PROBLEM:
Among the entries below, please repeat exactly and only the lines from the line containing "the palladium platinum" to the line containing "the potassium molybdenum", both lines included.

↓

Simulation summary

- MgB2O4 (space group Cccm): SevenNet-l3i5 (machine-learned potential) lowest ω_opt(Γ) (< 0 if imaginary) -35.39 cm⁻¹
- MgAg2SiTe4 (space group I-42m): DFT-r2SCAN lowest ω_opt(Γ) (< 0 if imaginary) 34.38 cm⁻¹, orientation-averaged phonon thermal conductivity at room temperature 1.278 W/mK, lattice thermal conductivity perpendicular to the c axis at room temperature 1.396 W/mK, c-axis phonon thermal conductivity κ_ph at room temperature 1.040 W/mK, isotopically pure lattice thermal conductivity κ_pure at room temperature, averaged over x, y and z 1.300 W/mK
- chromium phosphide CrP (space group I4_1md), fixed VP cell: DFT-PBEsol lowest ω_opt(Γ) (< 0 if imaginary) 188.4 cm⁻¹
- ordered Hg0.25Zn0.75Se0.5Te0.5 (space group P3m1), +3% strain along the [11-20] axis, no transverse cell relaxation: SevenNet-0+D3(BJ) (machine-learned potential) lowest ω_opt(Γ) (< 0 if imaginary) 23.72 cm⁻¹
- K2ZnGeCl6 (space group R3): DFT-r2SCAN lowest ω_opt(Γ) (< 0 if imaginary) 32.53 cm⁻¹, average electronic part of the relative permittivity 2.548, directionally averaged long-wavelength refractive index 1.596, Δn (n_e − n_o) -0.071
- calcium scandium zirconium oxide CaSc2ZrO6 (space group R3): DFT-PBEsol lowest ω_opt(Γ) (< 0 if imaginary) 172.5 cm⁻¹, average electronic part of the relative permittivity 4.558, directionally averaged long-wavelength refractive index 2.135, Δn (n_e − n_o) -0.073
- Ag2HgGeTe4 (space group I-4), -0.75% biaxial strain in the (001) plane: SG4 lowest ω_opt(Γ) (< 0 if imaginary) 19.24 cm⁻¹
- Sc-Ru-Ni compound Sc2RuNi (space group Fm-3m): PET-OMat-S (machine-learned potential) lowest ω_opt(Γ) (< 0 if imaginary) 153.7 cm⁻¹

Mn2S3 (manganese(III) sulfide) in No. 167 (at 4.5 GPa) was studied in PBEsol+DMFT, where its maximum long-time d-shell magnetic moment in the paramagnetic phase equals 1.703 Bohr magnetons, its largest instantaneous d-shell moment m_inst equals 2.433 Bohr magnetons and its quasiparticle mass enhancement equals 3.579.
Within PBEsol+DMFT, Hf6RhSn2 in P-62m is found to have a maximum long-time d-shell magnetic moment in the paramagnetic phase of 0.000 Bohr magnetons, a largest instantaneous d-shell moment m_inst of 1.249 Bohr magnetons and a quasiparticle mass enhancement of 1.005.
the Nb-Ni compound NbNi2 in No. 71 (+3.6% shear strain between [001] and [100]) was studied in PBEsol+DMFT, where its maximum long-time d-shell magnetic moment in the paramagnetic phase equals 0.088 Bohr magnetons, its largest instantaneous d-shell moment m_inst equals 1.748 Bohr magnetons and its quasiparticle mass enhancement equals 1.314.
RhPd in I41/amd (+1% uniaxial strain along [001]) was studied in PBEsol+DMFT, where its maximum long-time d-shell magnetic moment in the paramagnetic phase equals 0.261 Bohr magnetons, its largest instantaneous d-shell moment m_inst equals 1.316 Bohr magnetons and its quasiparticle mass enhancement equals 1.302.
the titanium tantalum chromium nitride TiTa2CrN4 in No. 160 was studied in PBEsol+DMFT, where its maximum long-time d-shell magnetic moment in the paramagnetic phase equals 1.882 Bohr magnetons and its largest instantaneous d-shell moment m_inst equals 2.441 Bohr magnetons.
MAX-phase V2GaC was studied in PBEsol+DMFT, where its maximum long-time d-shell magnetic moment in the paramagnetic phase equals 0.140 Bohr magnetons, its largest instantaneous d-shell moment m_inst equals 1.794 Bohr magnetons and its quasiparticle mass enhancement equals 1.212.
L10 PtMn (+3% biaxial strain in the (100) plane) was studied in PBEsol+DMFT, where its maximum long-time d-shell magnetic moment in the paramagnetic phase equals 3.851 Bohr magnetons and its largest instantaneous d-shell moment m_inst equals 3.968 Bohr magnetons.
the Ir-Co-Ni compound IrCo5Ni in No. 63 was studied in PBEsol+DMFT, where its maximum long-time d-shell magnetic moment in the paramagnetic phase equals 0.787 Bohr magnetons, its largest instantaneous d-shell moment m_inst equals 1.623 Bohr magnetons and its quasiparticle mass enhancement equals 2.044.
Heusler TaCo2Al (+2% biaxial strain in the (110) plane, other dimensions held) was studied in PBEsol+DMFT, where its maximum long-time d-shell magnetic moment in the paramagnetic phase equals 0.517 Bohr magnetons, its largest instantaneous d-shell moment m_inst equals 1.469 Bohr magnetons and its quasiparticle mass enhancement equals 1.940.
the V-Zn-Ga compound VZnGa2 in No. 119 (-1.2% uniaxial strain along [001]) was studied in PBEsol+DMFT, where its maximum long-time d-shell magnetic moment in the paramagnetic phase equals 0.524 Bohr magnetons, its largest instantaneous d-shell moment m_inst equals 2.011 Bohr magnetons and its quasiparticle mass enhancement equals 1.475.
Within PBEsol+DMFT, the Mn-Co compound MnCo7 in No. 225 (at 9 GPa) is found to have a maximum long-time d-shell magnetic moment in the paramagnetic phase of 1.852 Bohr magnetons, a largest instantaneous d-shell moment m_inst of 2.629 Bohr magnetons and a quasiparticle mass enhancement of 2.156.
MnGa2SbO8 in No. 65 (at 5 GPa) was studied in PBEsol+DMFT, where its maximum long-time d-shell magnetic moment in the paramagnetic phase equals 2.257 Bohr magnetons, its largest instantaneous d-shell moment m_inst equals 2.664 Bohr magnetons and its quasiparticle mass enhancement equals 1.910.
the Mn-Pt-Ni compound MnPtNi2 in No. 123 (on the lattice of MnPtPd2) was studied in PBEsol+DMFT, where its maximum long-time d-shell magnetic moment in the paramagnetic phase equals 3.961 Bohr magnetons and its largest instantaneous d-shell moment m_inst equals 4.058 Bohr magnetons.
Within PBEsol+DMFT, the hafnium vanadium molybdenum nitride HfVMo2N2 in No. 38 is found to have a maximum long-time d-shell magnetic moment in the paramagnetic phase of 0.163 Bohr magnetons, a largest instantaneous d-shell moment m_inst of 1.781 Bohr magnetons and a quasiparticle mass enhancement of 1.198.
Within PBEsol+DMFT, LuNiGa5 in P4/mmm is found to have a maximum long-time d-shell magnetic moment in the paramagnetic phase of 0.022 Bohr magnetons, a largest instantaneous d-shell moment m_inst of 0.984 Bohr magnetons and a quasiparticle mass enhancement of 1.047.
Ca3Mn2CoRu3As6 in No. 22 (on the lattice of Ca3Mn2CoRu3P6) was studied in PBEsol+DMFT, where its maximum long-time d-shell magnetic moment in the paramagnetic phase equals 1.015 Bohr magnetons, its largest instantaneous d-shell moment m_inst equals 2.134 Bohr magnetons and its quasiparticle mass enhancement equals 1.789.
Within PBEsol+DMFT, the Ga-Ru-Ir compound Ga2RuIr in No. 225 is found to have a maximum long-time d-shell magnetic moment in the paramagnetic phase of 0.035 Bohr magnetons, a largest instantaneous d-shell moment m_inst of 1.420 Bohr magnetons and a quasiparticle mass enhancement of 1.087.
Within PBEsol+DMFT, HfFeAs in P-62m (on the lattice of NbFeAs) is found to have a maximum long-time d-shell magnetic moment in the paramagnetic phase of 0.531 Bohr magnetons, a largest instantaneous d-shell moment m_inst of 1.787 Bohr magnetons and a quasiparticle mass enhancement of 1.598.
the Fe-Pd-Mn compound Fe3Pd3Mn2 in No. 47 (+1.6% biaxial strain in the (001) plane) was studied in PBEsol+DMFT (remark: not the ground state), where its maximum long-time d-shell magnetic moment in the paramagnetic phase equals 3.875 Bohr magnetons and its largest instantaneous d-shell moment m_inst equals 3.973 Bohr magnetons.
ordered MoVS0.5Te3.5 in No. 156 (+1% uniaxial strain along [0001], other dimensions held) was studied in PBEsol+DMFT, where its maximum long-time d-shell magnetic moment in the paramagnetic phase equals 0.756 Bohr magnetons, its largest instantaneous d-shell moment m_inst equals 2.006 Bohr magnetons and its quasiparticle mass enhancement equals 1.647.
Within PBEsol+DMFT, the lanthanum titanium boride LaTi2B2 in No. 139 is found to have a maximum long-time d-shell magnetic moment in the paramagnetic phase of 0.205 Bohr magnetons, a largest instantaneous d-shell moment m_inst of 1.579 Bohr magnetons and a quasiparticle mass enhancement of 1.163.
the palladium platinum mercury oxide Pd2PtHg2O8 in No. 12 was studied in PBEsol+DMFT, where its maximum long-time d-shell magnetic moment in the paramagnetic phase equals 0.000 Bohr magnetons and its largest instantaneous d-shell moment m_inst equals 1.116 Bohr magnetons.
the zirconium niobium titanium germanide Zr3NbTi2Ge4 in No. 38 (+0.8% biaxial strain in the (100) plane) was studied in PBEsol+DMFT, where its maximum long-time d-shell magnetic moment in the paramagnetic phase equals 0.285 Bohr magnetons, its largest instantaneous d-shell moment m_inst equals 1.748 Bohr magnetons and its quasiparticle mass enhancement equals 1.150.
Within PBEsol+DMFT, the Hf-Fe-Cu compound Hf4FeCu3 in No. 47 is found to have a maximum long-time d-shell magnetic moment in the paramagnetic phase of 0.276 Bohr magnetons, a largest instantaneous d-shell moment m_inst of 1.702 Bohr magnetons and a quasiparticle mass enhancement of 1.081.
Within PBEsol+DMFT, the V-Fe compound V3Fe in No. 223 is found to have a maximum long-time d-shell magnetic moment in the paramagnetic phase of 0.178 Bohr magnetons, a largest instantaneous d-shell moment m_inst of 1.861 Bohr magnetons and a quasiparticle mass enhancement of 1.288.
Within PBEsol+DMFT, C6H16CoN10O8 in No. 2 is found to have a maximum long-time d-shell magnetic moment in the paramagnetic phase of 2.883 Bohr magnetons and a largest instantaneous d-shell moment m_inst of 2.904 Bohr magnetons.
the potassium molybdenum selenide K3MoSe4 in No. 217 was studied in PBEsol+DMFT, where its maximum long-time d-shell magnetic moment in the paramagnetic phase equals 0.829 Bohr magnetons, its largest instantaneous d-shell moment m_inst equals 1.891 Bohr magnetons and its quasiparticle mass enhancement equals 1.569.
Within PBEsol+DMFT, the Pt-Co-Pd-Ni compound PtCo2PdNi4 in No. 47 (-1% uniaxial strain along [100]) is found to have a maximum long-time d-shell magnetic moment in the paramagnetic phase of 1.498 Bohr magnetons, a largest instantaneous d-shell moment m_inst of 1.844 Bohr magnetons and a quasiparticle mass enhancement of 3.143.
Within PBEsol+DMFT, AlB2-type CrB2 in P6/mmm (+3% biaxial strain in the (0001) plane) is found to have a maximum long-time d-shell magnetic moment in the paramagnetic phase of 0.679 Bohr magnetons, a largest instantaneous d-shell moment m_inst of 1.992 Bohr magnetons and a quasiparticle mass enhancement of 1.667.
the Mn-Co-Pd-Ni compound MnCoPd2Ni2 in No. 10 (-1.5% uniaxial strain along [010]) was studied in PBEsol+DMFT, where its maximum long-time d-shell magnetic moment in the paramagnetic phase equals 3.603 Bohr magnetons and its largest instantaneous d-shell moment m_inst equals 3.752 Bohr magnetons.
Y3Ru2In in P4/mmm was studied in PBEsol+DMFT, where its maximum long-time d-shell magnetic moment in the paramagnetic phase equals 0.045 Bohr magnetons, its largest instantaneous d-shell moment m_inst equals 1.458 Bohr magnetons and its quasiparticle mass enhancement equals 1.077.
SnTiSSe3 in Pm was studied in PBEsol+DMFT, where its maximum long-time d-shell magnetic moment in the paramagnetic phase equals 0.073 Bohr magnetons, its largest instantaneous d-shell moment m_inst equals 1.437 Bohr magnetons and its quasiparticle mass enhancement equals 1.023.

↑

FINAL ANSWER:
the palladium platinum mercury oxide Pd2PtHg2O8 in No. 12 was studied in PBEsol+DMFT, where its maximum long-time d-shell magnetic moment in the paramagnetic phase equals 0.000 Bohr magnetons and its largest instantaneous d-shell moment m_inst equals 1.116 Bohr magnetons.
the zirconium niobium titanium germanide Zr3NbTi2Ge4 in No. 38 (+0.8% biaxial strain in the (100) plane) was studied in PBEsol+DMFT, where its maximum long-time d-shell magnetic moment in the paramagnetic phase equals 0.285 Bohr magnetons, its largest instantaneous d-shell moment m_inst equals 1.748 Bohr magnetons and its quasiparticle mass enhancement equals 1.150.
Within PBEsol+DMFT, the Hf-Fe-Cu compound Hf4FeCu3 in No. 47 is found to have a maximum long-time d-shell magnetic moment in the paramagnetic phase of 0.276 Bohr magnetons, a largest instantaneous d-shell moment m_inst of 1.702 Bohr magnetons and a quasiparticle mass enhancement of 1.081.
Within PBEsol+DMFT, the V-Fe compound V3Fe in No. 223 is found to have a maximum long-time d-shell magnetic moment in the paramagnetic phase of 0.178 Bohr magnetons, a largest instantaneous d-shell moment m_inst of 1.861 Bohr magnetons and a quasiparticle mass enhancement of 1.288.
Within PBEsol+DMFT, C6H16CoN10O8 in No. 2 is found to have a maximum long-time d-shell magnetic moment in the paramagnetic phase of 2.883 Bohr magnetons and a largest instantaneous d-shell moment m_inst of 2.904 Bohr magnetons.
the potassium molybdenum selenide K3MoSe4 in No. 217 was studied in PBEsol+DMFT, where its maximum long-time d-shell magnetic moment in the paramagnetic phase equals 0.829 Bohr magnetons, its largest instantaneous d-shell moment m_inst equals 1.891 Bohr magnetons and its quasiparticle mass enhancement equals 1.569.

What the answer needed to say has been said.